What needs to be done
Once you reach the line containing "Ru on Pd's site", reproduce it and every later line exactly, through the end of the data.

[Data entries]
Within ωB97X-D3(BJ), gaseous Nb(NtBu)Br2⁺ (singlet, cation of: dibromo(tert-butylimido)niobium) is found to have a Hirshfeld charge q(Nb) of 0.96 e, a NtBu Hirshfeld charge of 0.07 e and a Hirshfeld charge on each Br atom of -0.02 e.

$\mathrm{W_{i}}$ in monoclinic HfO$_2$ (P2$_1$/c) (charge -3, spin 1/2, about C1 symmetry, nucleus: O with 3 Hf at 2.05 to 2.09 Å, 3.0 Å from the atom with the most spin) was studied in r²SCAN on HSE06 geometries (remark: this charge is never the stable one), where its oxygen-17 quadrupole coupling constant (QCC) equals 0.76 MHz and its site spin magnetisation (Voronoi-cell integration) equals 0.084 electrons.

An O atom (in C2H5O; bonded to C, and to Si of the surface) of reacted EtOH (split into C2H5O (on Si) and H (on N)) on β-Si$_3$N$_4$ (0001) surface without adsorbates (surface coverage 0.67 nm⁻²) was studied in PBEsol ΔSCF on r²SCAN+rVV10 geometries (remark: its lab check passed, but had no case like this; the surface is metastable, as it has a lower form; other products may be lower), where its O 1s core-level binding energy (CLBE, from the surface's pre-adsorption vacuum level, aligned to one measured peak) equals 537.23 eV.

Within PBEsol + Landauer transport, zinc replacing ruthenium at a Σ5 (310)[001] symmetrical tilt boundary in CsCl-structured RuAl (3.55 solutes per nm² of boundary) (remark: the same calculation in r2SCAN missed its lab check on pure metals' clean boundaries; may not be converged) is found to have a ΔRA relative to the clean boundary of -0.15 fΩ m², a RA of 2.09 fΩ m², an average reflection probability R of 73.3 % and a Landauer conductance divided by cross-sectional area of 0.3506 ×10¹⁵ S/m².

Within PBEsol + non-self-consistent spin-orbit coupling on rescaled r²SCAN geometries, cubic Ag (Fm$\bar{3}$m) (remark: not checked against measurements) is found to have an area-normalized bulk ballistic conductance G$_{bal}$/A along [100] at 300 K of 0.870 ×10¹⁵ S/m².

A vacancy of O in alpha-Al2O3 (R-3c) (charge -1, spin 1/2, about C1 symmetry, nucleus: Al with 5 O at 1.83 to 2.05 Å, 3.61 Å from the atom with the most spin) was studied in PBEsol on HSE06 geometries (remark: this charge is never the stable one), where its ²⁷Al quadrupolar coupling constant equals -8.28 MHz and its site spin magnetisation (Voronoi-cell integration) equals 0.194 electrons.

Within HSE06 on r²SCAN geometries, an O atom (bonded to 3 In and 1 Ga at 1.85 to 2.32 Å) in In-Ga-Zn oxide (amorphous, 3:2:1 metal atomic ratio) (pristine structure from quench run 2) (remark: such values missed their lab check; a learned potential made the glass; the sign means little, as η is near 1) is found to have a ¹⁷O C_Q of -2.72 MHz.

the elementary step CH$_2$NH$_2$* → CHNH$_2$* + H* over the silicon-terminated (021) facet of C49-phase TiSi$_2$ (axis convention a < c < b) was studied in RPBE//rev-vdW-DF2 (remark: not checked against measurements), where its reaction energy relative to isolated adsorbed species, without coadsorbate interactions equals 0.61 eV.

one added water molecule (whole or as two hydroxyls) in amorphous In-Ga-Zn oxide (In:Ga:Zn = 5:1:6) (at a site beside a void where it rests at charge 0 as two hydroxyls, with O bonded to In at 2.18 Å, In at 2.29 Å, In at 2.34 Å, and O bonded to Zn at 1.98 Å, In at 2.18 Å, Fermi level at the conduction band minimum, against water vapour) was studied in HSE06 (remark: a learned potential made the glass; not checked against measurements, and a related check on crystals missed; without dispersion; one site in one model; includes a lasting rearrangement of the glass), where its defect formation energy E^f[X^q] for q = 0 equals -0.65 eV.

Within rev-vdW-DF2, MoO2(NH2)Cl2 adsorbed on Mo/N-terminated β-Mo2N(001) (remark: this method missed its lab check) is found to have a formation energy E$_f$ with respect to solid molybdenum and gaseous HCl, NH$_3$, H$_2$O and H$_2$ of -6.28 eV.

Al(CH3CH(CH2)CH3)2Cp adsorbed on Al-terminated θ-CuAl2(001) was studied in rev-vdW-DF2 (remark: this method missed its lab check), where its E$_{form}$ vs. Al(CH$_3$CH(CH$_2$)CH$_3$)2Cp(g) equals -1.26 eV and its formation energy referenced to solid Al and gas-phase CH$_4$ and H$_2$ equals 9.63 eV.

Within r²SCAN+rVV10//rev-vdW-DF2, the reaction Ir(EtCp)(chd)* → Ir(chd)* + (EtCp)* on Ir(211) (chd: 1,3-cyclohexadiene) (remark: the same calculation in rev-vdW-DF2 missed its lab check) is found to have an energy barrier for the surface reaction from the adsorbed initial state of 0.11 eV and an apparent activation energy relative to the gas-phase reactant of -5.58 eV.

The ($\mathrm{H_{i}}$–$\mathrm{N_{i}}$) defect complex in α-GaN (spin-1/2 center with charge +1 and roughly C1 symmetry) was studied in PBEsol on HSE06 geometries, where its total net spin on gallium atoms equals 0.07 electrons, its total net spin on hydrogen atoms equals 0.01 electrons and its total net spin on nitrogen atoms equals 0.92 electrons.

PtCu3 (Pm-3m) (r2SCAN structure) was studied in HSE06, where its specific Sharvin conductance, (001) plane equals 0.744 ×10¹⁵ S/m², its specific Sharvin conductance, (110) plane equals 0.807 ×10¹⁵ S/m² and its specific Sharvin conductance, (111) plane equals 0.836 ×10¹⁵ S/m².

Ru on Pd's site in free-standing monolayer PdSe2 (pentagonal) was studied in HSE06 (remark: a hybrid suits the metal reservoir poorly; a lower bound, as the guest's own compounds aren't counted; not checked against measurements), where its formation energy of the neutral defect (Se-rich, Ru from hcp Ru) equals 0.18 eV and its formation energy of the neutral defect (Pd-rich, Ru from hcp Ru) equals 1.49 eV.

$\mathrm{P_{Si}}$ in tetragonal HfSiO$_4$ (I4$_1$/amd) was studied in r²SCAN (remark: this charge state isn't settled), where its Bader charge of the P atom in charge state -3 equals 0.98 e.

Output of the task
Ru on Pd's site in free-standing monolayer PdSe2 (pentagonal) was studied in HSE06 (remark: a hybrid suits the metal reservoir poorly; a lower bound, as the guest's own compounds aren't counted; not checked against measurements), where its formation energy of the neutral defect (Se-rich, Ru from hcp Ru) equals 0.18 eV and its formation energy of the neutral defect (Pd-rich, Ru from hcp Ru) equals 1.49 eV.

$\mathrm{P_{Si}}$ in tetragonal HfSiO$_4$ (I4$_1$/amd) was studied in r²SCAN (remark: this charge state isn't settled), where its Bader charge of the P atom in charge state -3 equals 0.98 e.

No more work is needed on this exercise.